# [WHAT THIS TASK INVOLVES]
Look below for the lines from the one with "In 1.375 11.403 8.743" to the one with "In 1.229 19.207 12.593", and copy exactly those lines, both ends included.

# [PROVIDED DATA]
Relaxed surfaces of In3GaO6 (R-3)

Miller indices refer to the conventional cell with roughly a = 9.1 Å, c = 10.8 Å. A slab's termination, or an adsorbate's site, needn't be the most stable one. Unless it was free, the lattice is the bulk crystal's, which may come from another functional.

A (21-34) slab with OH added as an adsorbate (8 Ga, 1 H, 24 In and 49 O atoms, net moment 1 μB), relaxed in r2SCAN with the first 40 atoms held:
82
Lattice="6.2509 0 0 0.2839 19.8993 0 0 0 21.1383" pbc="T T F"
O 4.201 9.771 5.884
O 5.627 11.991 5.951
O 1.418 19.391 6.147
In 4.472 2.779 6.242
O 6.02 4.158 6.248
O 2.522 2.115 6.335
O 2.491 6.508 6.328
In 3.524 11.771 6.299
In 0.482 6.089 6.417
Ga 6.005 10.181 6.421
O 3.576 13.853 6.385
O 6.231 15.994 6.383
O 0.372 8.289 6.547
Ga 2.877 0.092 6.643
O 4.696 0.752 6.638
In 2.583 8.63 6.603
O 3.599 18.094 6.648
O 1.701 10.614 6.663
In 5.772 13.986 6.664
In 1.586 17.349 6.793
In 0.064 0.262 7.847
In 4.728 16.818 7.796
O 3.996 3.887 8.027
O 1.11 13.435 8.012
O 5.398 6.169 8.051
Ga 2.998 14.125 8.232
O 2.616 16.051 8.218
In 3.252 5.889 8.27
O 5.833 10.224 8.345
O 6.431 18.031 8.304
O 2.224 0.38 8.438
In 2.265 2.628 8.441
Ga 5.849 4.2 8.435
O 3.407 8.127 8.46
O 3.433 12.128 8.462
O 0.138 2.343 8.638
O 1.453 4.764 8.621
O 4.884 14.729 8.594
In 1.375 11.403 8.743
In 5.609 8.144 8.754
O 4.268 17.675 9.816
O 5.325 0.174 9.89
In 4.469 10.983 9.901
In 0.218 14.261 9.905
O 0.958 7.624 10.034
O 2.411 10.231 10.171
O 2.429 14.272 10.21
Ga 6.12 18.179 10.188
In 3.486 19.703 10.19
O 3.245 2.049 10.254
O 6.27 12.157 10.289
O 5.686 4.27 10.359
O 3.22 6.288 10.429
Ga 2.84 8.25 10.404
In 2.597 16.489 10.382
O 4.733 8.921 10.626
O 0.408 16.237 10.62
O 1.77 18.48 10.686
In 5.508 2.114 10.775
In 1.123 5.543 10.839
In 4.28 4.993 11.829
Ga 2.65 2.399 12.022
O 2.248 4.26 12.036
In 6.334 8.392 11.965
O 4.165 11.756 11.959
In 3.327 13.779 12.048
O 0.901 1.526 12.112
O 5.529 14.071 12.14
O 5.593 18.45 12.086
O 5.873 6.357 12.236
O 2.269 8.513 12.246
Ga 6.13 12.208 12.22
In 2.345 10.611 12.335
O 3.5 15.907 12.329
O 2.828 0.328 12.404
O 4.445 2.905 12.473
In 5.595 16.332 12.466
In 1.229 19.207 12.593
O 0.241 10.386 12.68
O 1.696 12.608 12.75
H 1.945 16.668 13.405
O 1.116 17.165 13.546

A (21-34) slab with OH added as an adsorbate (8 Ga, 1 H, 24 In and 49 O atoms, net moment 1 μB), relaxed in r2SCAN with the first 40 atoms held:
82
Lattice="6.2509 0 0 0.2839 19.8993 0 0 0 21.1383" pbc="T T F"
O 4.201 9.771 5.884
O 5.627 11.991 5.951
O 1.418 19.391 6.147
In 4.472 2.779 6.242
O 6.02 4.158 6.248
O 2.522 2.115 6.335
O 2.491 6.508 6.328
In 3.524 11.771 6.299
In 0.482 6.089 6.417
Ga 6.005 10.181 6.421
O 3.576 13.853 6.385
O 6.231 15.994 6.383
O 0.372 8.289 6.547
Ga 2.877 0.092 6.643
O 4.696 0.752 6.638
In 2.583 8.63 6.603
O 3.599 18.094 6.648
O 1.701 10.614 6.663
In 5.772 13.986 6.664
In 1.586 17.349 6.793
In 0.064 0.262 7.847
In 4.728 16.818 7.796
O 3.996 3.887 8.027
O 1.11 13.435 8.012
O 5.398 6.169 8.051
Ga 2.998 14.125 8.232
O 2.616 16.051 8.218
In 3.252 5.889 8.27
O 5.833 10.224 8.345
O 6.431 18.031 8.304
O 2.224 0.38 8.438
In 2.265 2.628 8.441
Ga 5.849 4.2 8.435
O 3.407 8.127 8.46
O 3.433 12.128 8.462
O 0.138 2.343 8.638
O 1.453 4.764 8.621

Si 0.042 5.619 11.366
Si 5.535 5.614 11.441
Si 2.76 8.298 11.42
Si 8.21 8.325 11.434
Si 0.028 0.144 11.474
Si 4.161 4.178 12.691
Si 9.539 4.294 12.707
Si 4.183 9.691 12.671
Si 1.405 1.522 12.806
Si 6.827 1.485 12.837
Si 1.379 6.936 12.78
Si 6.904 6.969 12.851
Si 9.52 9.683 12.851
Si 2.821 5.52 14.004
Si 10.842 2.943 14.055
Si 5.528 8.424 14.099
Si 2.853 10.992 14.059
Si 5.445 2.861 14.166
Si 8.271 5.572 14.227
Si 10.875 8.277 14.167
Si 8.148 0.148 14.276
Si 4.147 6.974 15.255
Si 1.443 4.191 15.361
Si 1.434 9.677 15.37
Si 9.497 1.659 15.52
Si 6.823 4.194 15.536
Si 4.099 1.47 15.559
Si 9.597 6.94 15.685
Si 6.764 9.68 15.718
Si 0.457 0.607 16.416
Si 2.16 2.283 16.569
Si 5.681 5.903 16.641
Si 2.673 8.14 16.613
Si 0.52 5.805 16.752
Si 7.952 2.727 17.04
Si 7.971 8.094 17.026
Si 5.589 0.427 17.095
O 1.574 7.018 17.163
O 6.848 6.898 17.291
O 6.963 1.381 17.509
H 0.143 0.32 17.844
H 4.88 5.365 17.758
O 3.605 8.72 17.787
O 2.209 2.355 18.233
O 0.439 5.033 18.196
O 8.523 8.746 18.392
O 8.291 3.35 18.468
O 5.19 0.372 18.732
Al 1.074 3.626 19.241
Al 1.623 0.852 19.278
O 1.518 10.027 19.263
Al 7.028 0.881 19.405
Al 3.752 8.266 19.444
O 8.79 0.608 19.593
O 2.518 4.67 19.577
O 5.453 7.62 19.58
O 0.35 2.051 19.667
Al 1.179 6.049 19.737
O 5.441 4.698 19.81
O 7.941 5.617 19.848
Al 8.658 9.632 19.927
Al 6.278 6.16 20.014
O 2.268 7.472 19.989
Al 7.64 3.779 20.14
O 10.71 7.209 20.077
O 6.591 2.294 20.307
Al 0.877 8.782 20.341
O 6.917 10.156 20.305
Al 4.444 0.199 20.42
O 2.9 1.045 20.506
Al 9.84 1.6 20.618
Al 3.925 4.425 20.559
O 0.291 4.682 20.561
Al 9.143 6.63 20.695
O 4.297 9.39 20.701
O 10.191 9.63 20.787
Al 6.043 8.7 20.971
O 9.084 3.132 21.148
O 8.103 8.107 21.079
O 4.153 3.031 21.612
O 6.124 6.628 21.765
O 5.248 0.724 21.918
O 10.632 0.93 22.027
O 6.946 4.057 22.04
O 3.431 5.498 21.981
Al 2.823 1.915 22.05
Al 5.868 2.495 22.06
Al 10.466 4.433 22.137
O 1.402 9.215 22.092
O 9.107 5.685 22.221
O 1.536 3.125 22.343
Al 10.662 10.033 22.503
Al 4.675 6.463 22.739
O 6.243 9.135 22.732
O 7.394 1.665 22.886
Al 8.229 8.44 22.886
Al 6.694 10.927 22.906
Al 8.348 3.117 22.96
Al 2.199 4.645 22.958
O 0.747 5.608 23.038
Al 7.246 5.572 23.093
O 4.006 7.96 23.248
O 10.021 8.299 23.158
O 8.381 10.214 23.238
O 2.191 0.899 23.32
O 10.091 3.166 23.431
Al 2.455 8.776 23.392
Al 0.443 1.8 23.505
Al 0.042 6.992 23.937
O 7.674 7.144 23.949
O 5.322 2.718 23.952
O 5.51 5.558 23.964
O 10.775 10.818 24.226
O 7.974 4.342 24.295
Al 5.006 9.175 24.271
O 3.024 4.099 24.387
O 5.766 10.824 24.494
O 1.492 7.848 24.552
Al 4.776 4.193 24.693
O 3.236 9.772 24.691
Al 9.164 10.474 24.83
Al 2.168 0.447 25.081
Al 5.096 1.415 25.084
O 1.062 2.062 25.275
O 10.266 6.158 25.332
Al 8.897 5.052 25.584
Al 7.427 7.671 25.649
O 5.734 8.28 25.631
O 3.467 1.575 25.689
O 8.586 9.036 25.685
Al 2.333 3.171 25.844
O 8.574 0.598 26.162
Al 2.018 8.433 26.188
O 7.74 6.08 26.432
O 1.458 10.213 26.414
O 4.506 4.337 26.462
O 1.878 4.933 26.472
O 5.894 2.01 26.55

# [EXERCISE RESPONSE]
In 1.375 11.403 8.743
In 5.609 8.144 8.754
O 4.268 17.675 9.816
O 5.325 0.174 9.89
In 4.469 10.983 9.901
In 0.218 14.261 9.905
O 0.958 7.624 10.034
O 2.411 10.231 10.171
O 2.429 14.272 10.21
Ga 6.12 18.179 10.188
In 3.486 19.703 10.19
O 3.245 2.049 10.254
O 6.27 12.157 10.289
O 5.686 4.27 10.359
O 3.22 6.288 10.429
Ga 2.84 8.25 10.404
In 2.597 16.489 10.382
O 4.733 8.921 10.626
O 0.408 16.237 10.62
O 1.77 18.48 10.686
In 5.508 2.114 10.775
In 1.123 5.543 10.839
In 4.28 4.993 11.829
Ga 2.65 2.399 12.022
O 2.248 4.26 12.036
In 6.334 8.392 11.965
O 4.165 11.756 11.959
In 3.327 13.779 12.048
O 0.901 1.526 12.112
O 5.529 14.071 12.14
O 5.593 18.45 12.086
O 5.873 6.357 12.236
O 2.269 8.513 12.246
Ga 6.13 12.208 12.22
In 2.345 10.611 12.335
O 3.5 15.907 12.329
O 2.828 0.328 12.404
O 4.445 2.905 12.473
In 5.595 16.332 12.466
In 1.229 19.207 12.593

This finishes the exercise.